• [The task]
With both ends included, repeat exactly the lines of the entries below from the one containing "Calculated properties" down to the one containing "When AlH(OH)2 →", and no others.

Top of Source data

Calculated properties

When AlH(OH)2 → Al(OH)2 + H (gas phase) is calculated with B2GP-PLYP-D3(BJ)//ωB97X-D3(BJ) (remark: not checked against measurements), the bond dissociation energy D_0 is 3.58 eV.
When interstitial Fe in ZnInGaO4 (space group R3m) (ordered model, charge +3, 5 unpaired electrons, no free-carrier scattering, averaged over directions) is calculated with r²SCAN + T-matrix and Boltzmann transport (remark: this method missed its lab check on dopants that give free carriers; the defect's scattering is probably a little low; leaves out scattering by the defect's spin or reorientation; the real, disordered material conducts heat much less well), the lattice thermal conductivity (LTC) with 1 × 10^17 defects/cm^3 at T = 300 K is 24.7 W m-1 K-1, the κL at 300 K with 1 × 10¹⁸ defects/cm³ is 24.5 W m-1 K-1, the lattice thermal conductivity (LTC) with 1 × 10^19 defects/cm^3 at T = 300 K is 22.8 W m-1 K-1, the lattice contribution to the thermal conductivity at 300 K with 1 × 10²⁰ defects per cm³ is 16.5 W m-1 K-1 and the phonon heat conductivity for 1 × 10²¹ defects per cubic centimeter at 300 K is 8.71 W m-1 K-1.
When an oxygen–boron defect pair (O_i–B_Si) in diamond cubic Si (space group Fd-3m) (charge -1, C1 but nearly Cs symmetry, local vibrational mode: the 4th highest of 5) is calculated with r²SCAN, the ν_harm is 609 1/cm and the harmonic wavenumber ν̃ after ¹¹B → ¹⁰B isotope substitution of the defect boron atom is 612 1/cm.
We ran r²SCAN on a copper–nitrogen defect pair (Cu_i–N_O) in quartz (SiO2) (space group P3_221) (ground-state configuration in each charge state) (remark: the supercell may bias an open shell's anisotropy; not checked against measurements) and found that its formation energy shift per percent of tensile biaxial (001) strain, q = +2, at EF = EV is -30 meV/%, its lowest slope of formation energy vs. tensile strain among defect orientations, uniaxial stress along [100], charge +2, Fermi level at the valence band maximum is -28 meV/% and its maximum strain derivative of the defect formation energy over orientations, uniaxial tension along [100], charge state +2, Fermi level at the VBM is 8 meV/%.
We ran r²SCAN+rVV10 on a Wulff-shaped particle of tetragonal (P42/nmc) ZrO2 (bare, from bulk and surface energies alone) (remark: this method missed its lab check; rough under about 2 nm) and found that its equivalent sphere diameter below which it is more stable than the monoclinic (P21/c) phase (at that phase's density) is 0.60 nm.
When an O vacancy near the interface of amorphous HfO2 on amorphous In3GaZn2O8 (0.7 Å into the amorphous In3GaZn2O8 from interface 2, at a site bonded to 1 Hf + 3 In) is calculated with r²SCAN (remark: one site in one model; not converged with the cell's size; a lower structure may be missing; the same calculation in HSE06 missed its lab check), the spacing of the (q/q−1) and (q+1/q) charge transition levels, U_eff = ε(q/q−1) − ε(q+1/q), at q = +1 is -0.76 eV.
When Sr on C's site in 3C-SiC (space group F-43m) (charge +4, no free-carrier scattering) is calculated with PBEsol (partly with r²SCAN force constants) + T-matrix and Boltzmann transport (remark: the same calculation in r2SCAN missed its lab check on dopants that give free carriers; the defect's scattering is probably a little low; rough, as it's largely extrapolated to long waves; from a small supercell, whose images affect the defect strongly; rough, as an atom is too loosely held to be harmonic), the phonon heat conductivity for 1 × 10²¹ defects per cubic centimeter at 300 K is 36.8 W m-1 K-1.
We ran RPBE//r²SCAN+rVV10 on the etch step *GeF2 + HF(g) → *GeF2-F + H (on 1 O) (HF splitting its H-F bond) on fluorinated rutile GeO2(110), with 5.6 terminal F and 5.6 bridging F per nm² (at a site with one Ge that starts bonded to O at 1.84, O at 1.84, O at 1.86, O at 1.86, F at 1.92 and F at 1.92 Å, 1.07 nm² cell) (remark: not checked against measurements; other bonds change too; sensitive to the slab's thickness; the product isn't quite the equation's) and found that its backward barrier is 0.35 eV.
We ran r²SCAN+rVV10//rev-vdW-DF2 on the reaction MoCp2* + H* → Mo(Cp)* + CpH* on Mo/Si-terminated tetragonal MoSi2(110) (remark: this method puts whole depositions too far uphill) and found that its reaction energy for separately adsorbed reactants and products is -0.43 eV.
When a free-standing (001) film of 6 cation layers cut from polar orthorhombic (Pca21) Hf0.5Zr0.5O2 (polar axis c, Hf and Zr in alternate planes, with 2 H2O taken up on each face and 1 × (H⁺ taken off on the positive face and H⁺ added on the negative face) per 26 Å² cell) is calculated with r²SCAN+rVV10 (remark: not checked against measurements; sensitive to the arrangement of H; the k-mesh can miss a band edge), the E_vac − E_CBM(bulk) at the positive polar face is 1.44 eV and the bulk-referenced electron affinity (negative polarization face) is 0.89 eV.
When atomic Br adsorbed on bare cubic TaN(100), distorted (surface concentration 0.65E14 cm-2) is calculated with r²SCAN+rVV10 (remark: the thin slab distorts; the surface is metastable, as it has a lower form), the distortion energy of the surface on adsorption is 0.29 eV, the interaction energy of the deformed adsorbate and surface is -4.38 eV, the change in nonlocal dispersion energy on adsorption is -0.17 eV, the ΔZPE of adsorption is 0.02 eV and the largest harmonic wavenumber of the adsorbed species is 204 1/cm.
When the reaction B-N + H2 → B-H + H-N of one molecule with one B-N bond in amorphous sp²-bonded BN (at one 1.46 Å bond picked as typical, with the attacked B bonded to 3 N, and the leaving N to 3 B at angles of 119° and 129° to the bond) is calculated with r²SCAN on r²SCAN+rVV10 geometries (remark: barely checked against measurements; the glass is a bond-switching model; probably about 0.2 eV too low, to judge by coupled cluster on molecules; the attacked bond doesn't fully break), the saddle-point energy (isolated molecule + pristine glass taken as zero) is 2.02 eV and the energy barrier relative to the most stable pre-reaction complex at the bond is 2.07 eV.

Bottom of Source data
Top of Source data

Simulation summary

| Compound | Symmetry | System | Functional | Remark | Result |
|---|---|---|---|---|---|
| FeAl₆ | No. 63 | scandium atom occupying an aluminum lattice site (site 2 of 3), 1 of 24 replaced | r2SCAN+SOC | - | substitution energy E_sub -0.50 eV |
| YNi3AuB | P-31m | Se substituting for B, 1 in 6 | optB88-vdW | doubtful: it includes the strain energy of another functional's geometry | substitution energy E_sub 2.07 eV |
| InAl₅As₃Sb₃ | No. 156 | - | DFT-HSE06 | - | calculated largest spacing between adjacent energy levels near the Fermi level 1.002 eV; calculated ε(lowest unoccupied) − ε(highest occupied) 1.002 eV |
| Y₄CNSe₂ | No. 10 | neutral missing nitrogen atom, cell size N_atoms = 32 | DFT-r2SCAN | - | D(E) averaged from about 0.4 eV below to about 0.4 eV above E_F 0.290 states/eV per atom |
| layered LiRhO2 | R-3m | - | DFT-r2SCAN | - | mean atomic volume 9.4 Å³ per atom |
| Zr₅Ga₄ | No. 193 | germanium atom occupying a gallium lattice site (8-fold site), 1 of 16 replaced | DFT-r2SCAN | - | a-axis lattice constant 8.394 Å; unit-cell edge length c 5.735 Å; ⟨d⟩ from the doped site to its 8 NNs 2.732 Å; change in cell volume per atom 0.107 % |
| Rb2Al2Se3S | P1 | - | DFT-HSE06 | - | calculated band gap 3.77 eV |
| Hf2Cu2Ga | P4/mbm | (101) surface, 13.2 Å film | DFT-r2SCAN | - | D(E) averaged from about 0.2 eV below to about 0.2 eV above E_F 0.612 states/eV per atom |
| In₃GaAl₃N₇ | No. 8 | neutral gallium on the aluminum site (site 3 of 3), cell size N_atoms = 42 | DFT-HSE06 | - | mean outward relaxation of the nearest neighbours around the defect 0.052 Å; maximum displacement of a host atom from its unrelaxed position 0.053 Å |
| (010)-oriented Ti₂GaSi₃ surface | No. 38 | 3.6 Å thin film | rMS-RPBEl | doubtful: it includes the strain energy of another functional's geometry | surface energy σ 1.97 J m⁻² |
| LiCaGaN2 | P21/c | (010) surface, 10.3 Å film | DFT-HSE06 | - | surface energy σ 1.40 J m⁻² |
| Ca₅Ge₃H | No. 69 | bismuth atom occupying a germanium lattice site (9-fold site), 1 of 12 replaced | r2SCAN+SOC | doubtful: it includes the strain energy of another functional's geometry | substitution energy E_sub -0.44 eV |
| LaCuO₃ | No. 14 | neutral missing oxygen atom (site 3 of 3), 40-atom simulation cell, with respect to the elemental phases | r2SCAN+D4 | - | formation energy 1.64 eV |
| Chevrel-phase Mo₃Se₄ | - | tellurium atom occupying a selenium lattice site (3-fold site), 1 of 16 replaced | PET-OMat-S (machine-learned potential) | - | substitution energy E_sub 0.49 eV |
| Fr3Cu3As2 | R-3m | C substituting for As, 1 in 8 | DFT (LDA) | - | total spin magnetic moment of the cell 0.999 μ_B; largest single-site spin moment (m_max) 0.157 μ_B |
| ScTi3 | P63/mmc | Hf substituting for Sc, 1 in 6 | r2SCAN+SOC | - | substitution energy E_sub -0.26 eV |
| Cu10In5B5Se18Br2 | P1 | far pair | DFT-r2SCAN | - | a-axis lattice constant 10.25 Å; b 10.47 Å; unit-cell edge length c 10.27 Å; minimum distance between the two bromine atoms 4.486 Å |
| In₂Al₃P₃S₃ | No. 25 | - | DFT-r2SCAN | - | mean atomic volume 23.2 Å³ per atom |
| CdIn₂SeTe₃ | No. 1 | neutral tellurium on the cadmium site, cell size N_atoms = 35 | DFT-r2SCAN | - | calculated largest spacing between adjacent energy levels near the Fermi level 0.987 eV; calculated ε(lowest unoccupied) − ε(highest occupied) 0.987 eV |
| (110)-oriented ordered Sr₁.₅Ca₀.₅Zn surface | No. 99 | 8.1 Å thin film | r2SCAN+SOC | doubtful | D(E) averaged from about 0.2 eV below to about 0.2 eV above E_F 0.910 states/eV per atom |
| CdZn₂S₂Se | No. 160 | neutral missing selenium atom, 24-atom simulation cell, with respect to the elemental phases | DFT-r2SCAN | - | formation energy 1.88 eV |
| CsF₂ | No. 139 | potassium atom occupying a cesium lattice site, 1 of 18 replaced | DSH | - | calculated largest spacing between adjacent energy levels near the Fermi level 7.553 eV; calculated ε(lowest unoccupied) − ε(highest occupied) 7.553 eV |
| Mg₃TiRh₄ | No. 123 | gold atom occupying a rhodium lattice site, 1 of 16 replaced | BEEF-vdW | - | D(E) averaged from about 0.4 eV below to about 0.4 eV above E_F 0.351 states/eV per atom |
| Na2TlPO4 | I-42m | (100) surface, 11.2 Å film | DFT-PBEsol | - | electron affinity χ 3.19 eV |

Bottom of Source data

• [Solution to this exercise]
Calculated properties

When AlH(OH)2 → Al(OH)2 + H (gas phase) is calculated with B2GP-PLYP-D3(BJ)//ωB97X-D3(BJ) (remark: not checked against measurements), the bond dissociation energy D_0 is 3.58 eV.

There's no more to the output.